Extract precisely the lines of the entries below, from the first line through the line containing "We ran r²SCAN on La4Cu2LiZnSi4".

[[ Task data open ]]

Calculated properties

We ran GGA-PBEsol on orthorhombic Ga₃AlP₃N [Pmm2] and found that its volume is 17.4 A^3/atom.
We ran SevenNet-l3i5 (machine-learned potential) on Ba2CoIr3Cu2 [Pm] and found that its polycrystalline shear wave velocity is 1.754 km/s and its Debye characteristic temperature from elastic data is 209.9 K.
We ran r²SCAN on tetragonal ZrPdIn₂ intermetallic [P4/mmm] and found that its formation energy from the elements is -0.53 eV/atom.
We ran r²SCAN on La4Cu2LiZnSi4 [Imm2] and found that its average distance between Li and its 3 nearest neighbours is 2.505 Å.
When tetragonal Y₂RuZn₂ intermetallic [I4/mmm] is calculated with GGA-PBEsol (remark: doubtful), the electronic density of states near the Fermi level (within about 0.2 eV) is 0.388 states/eV per atom.
We ran PBEsol+D3(BJ) on GaCl2Br [C2/m] and found that its calculated minimum direct band gap is 3.505 eV.
We ran PET-OMat-S (machine-learned potential) on hexagonal CaBi intermetallic [P6₃/mmc] (-0.8% biaxial strain in the (0001) plane) and found that its volume is 34.9 A^3/atom.
We ran GGA-PBEsol on tetragonal manganese beryllium zinc oxide MnBeZn₂O₄ [I4̄2m] (-2.4% uniaxial strain along [110], other dimensions held) and found that its magnetization M is 0.62 μB per atom.
We ran r²SCAN on monoclinic potassium magnesium zinc selenide K₂MgZn₂Se₄ [C2/m] and found that its average distance between K and its 14 nearest neighbours is 3.650 Å.
When tetragonal magnesium copper phosphide MgCu₄P₂ [P4₂/mnm] (-2.4% biaxial strain in the (001) plane, other dimensions held) is calculated with r²SCAN, the mean distance to the closest neighbouring atom is 2.315 Å, the minimum distance from Mg to its nearest neighbors is 2.690 Å and the d_max from Mg to its first coordination shell is 3.140 Å.
When tetragonal lanthanum nickel nitride LaNiN [P4₂/mmc] is calculated with BEEF-vdW, the electronic density of states near the Fermi level (within about 0.2 eV) is 0.456 states/eV per atom.
We ran GGA-PBEsol on rhombohedral CdIn₂SiO₆ [R3] and found that its bulk modulus is 167 GPa.
We ran HSE12s on orthorhombic calcium lanthanum ruthenium phosphide CaLaRu₄P₄ [Cmmm] and found that its longitudinal wave velocity of the polycrystalline aggregate is 5.048 km/s, its polycrystalline shear wave velocity is 3.139 km/s and its Debye characteristic temperature from elastic data is 403.2 K.
When orthorhombic strontium lutetium cobalt germanide SrLuCo₄Ge₄ [Cmmm] is calculated with optPBE-vdW, the formation energy from the elements is -0.46 eV/atom.
We ran optB88-vdW on scheelite-type barium tungsten oxide and found that its calculated minimum direct band gap is 4.540 eV.
We ran CAM-B3LYP+SOC on rhombohedral lead mercury zinc telluride PbHg₂ZnTe₄ [R3m] and found that its calculated energy gap is 2.70 eV.
We ran HSE06 on hexagonal Mo₂BP [P6₃/mmc] and found that its elastic tensor component C33 is 419.2 GPa, its elastic tensor component C44 is 222.6 GPa, its Hill-averaged Poisson ratio is 0.270, its longitudinal wave velocity of the polycrystalline aggregate is 7.686 km/s, its polycrystalline shear wave velocity is 4.313 km/s and its Debye characteristic temperature from elastic data is 614.5 K.
When tetragonal ordered ScTa₀.₅Nb₀.₅Ge [P4̄m2] is calculated with GGA-PBEsol, the electronic density of states near the Fermi level (within about 0.2 eV) is 0.952 states/eV per atom, the unscreened plasma energy averaged over polarisation directions is 3.282 eV, the in-plane Drude plasma frequency is 3.238 eV, the intraband plasma energy for polarisation parallel to the c axis is 3.369 eV, the orientationally averaged ρλ figure of merit is 12.17 10⁻¹⁶ Ω m² and the (ρλ)_ab is 12.74 10⁻¹⁶ Ω m².
We ran r²SCAN on CrNi4 [I4/m] (on the lattice of WNi4) (remark: without LO-TO splitting) and found that its ω_max(Γ) is 244 cm-1.
We ran HSE06 on orthorhombic hafnium zirconium molybdenum nitride HfZr₂MoN₄ [Pmmm] and found that its electronic density of states near the Fermi level (within about 0.2 eV) is 0.242 states/eV per atom.
When ScAuSe2 [P-3m1] is calculated with vdW-DF3-opt2, the volume is 21.3 A^3/atom.
We ran r²SCAN on HfMnCu3Zn [R3m] (remark: not the ground state) and found that its density is 9.654 g/cm³, its mean distance to the closest neighbouring atom is 2.592 Å, its cell parameter a is 4.912 Å, its c lattice constant is 12.09 Å, its average distance between Cu and its 6 nearest neighbours is 2.459 Å and its average distance between Mn and its 6 nearest neighbours is 2.463 Å.
We ran LAK on orthorhombic Ta₅W intermetallic [Cmmm] and found that its calculated energy gap is 0.00 eV.
When rhombohedral LaCu intermetallic [R3̄m] (on the lattice of SrCu) is calculated with GGA-PBEsol, the electronic density of states near the Fermi level (within about 0.2 eV) is 1.023 states/eV per atom, the intraband plasma energy for polarisation parallel to the c axis is 2.036 eV, the orientationally averaged ρλ figure of merit is 23.28 10⁻¹⁶ Ω m², the (ρλ)_ab is 20.19 10⁻¹⁶ Ω m² and the ρλ product along [001] is 33.53 10⁻¹⁶ Ω m².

[[ Task data closed ]]

*Answer section*:
Calculated properties

We ran GGA-PBEsol on orthorhombic Ga₃AlP₃N [Pmm2] and found that its volume is 17.4 A^3/atom.
We ran SevenNet-l3i5 (machine-learned potential) on Ba2CoIr3Cu2 [Pm] and found that its polycrystalline shear wave velocity is 1.754 km/s and its Debye characteristic temperature from elastic data is 209.9 K.
We ran r²SCAN on tetragonal ZrPdIn₂ intermetallic [P4/mmm] and found that its formation energy from the elements is -0.53 eV/atom.
We ran r²SCAN on La4Cu2LiZnSi4 [Imm2] and found that its average distance between Li and its 3 nearest neighbours is 2.505 Å.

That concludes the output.